Task directions: Which of the lines in the listing that follows hold "migration"? Pull each one out.

--- START ---

crystal & symmetry & case & theory & migration barrier [eV] \\
\hline
Ca4GeS5 & I4 & S migration by the vacancy mechanism, charge: -2, path: the easiest & ML-HSE06 on a learned potential's paths & 1.34 \\
AuPb4 & Ccce & Pb migration by the vacancy mechanism, path: the easiest & ML-r2SCAN on a learned potential's paths & 0.33 \\
MgPdO3 & P-3 & O migration by the vacancy mechanism, charge: -2, path: the easiest & ML-HSE06 on a learned potential's paths & 1.51 \\
Ge2WO5 & C2/m & Ge migration by the vacancy mechanism, charge: 1, path: the easiest & ML-HSE06 on a learned potential's paths & 0.94 \\
double perovskite WNiBa2O6 & - & Ba diffusion via vacancies, ion charge: 2, path: the easiest & ML-r2SCAN+U on a learned potential's paths & 4.30 \\
barium magnesium molybdenum oxide Ba2MgMoO6 & P1 & O interstitial migration, path: the easiest & ML-r2SCAN+U on a learned potential's paths & 0.69 \\
strontium chromium tantalum sulfide Sr2CrTaS6 & C2/m & Sr diffusion via vacancies, ion charge: 2, path: the easiest & ML-HSE06 on a learned potential's paths & 1.51 \\
Ca5Sn2N6 & Pbam & Ca migration by the vacancy mechanism, charge: 2, path: the easiest & ML-HSE06 on a learned potential's paths & 0.78 \\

--- END ---

Response to the task:
crystal & symmetry & case & theory & migration barrier [eV] \\
Ca4GeS5 & I4 & S migration by the vacancy mechanism, charge: -2, path: the easiest & ML-HSE06 on a learned potential's paths & 1.34 \\
AuPb4 & Ccce & Pb migration by the vacancy mechanism, path: the easiest & ML-r2SCAN on a learned potential's paths & 0.33 \\
MgPdO3 & P-3 & O migration by the vacancy mechanism, charge: -2, path: the easiest & ML-HSE06 on a learned potential's paths & 1.51 \\
Ge2WO5 & C2/m & Ge migration by the vacancy mechanism, charge: 1, path: the easiest & ML-HSE06 on a learned potential's paths & 0.94 \\
barium magnesium molybdenum oxide Ba2MgMoO6 & P1 & O interstitial migration, path: the easiest & ML-r2SCAN+U on a learned potential's paths & 0.69 \\
Ca5Sn2N6 & Pbam & Ca migration by the vacancy mechanism, charge: 2, path: the easiest & ML-HSE06 on a learned potential's paths & 0.78 \\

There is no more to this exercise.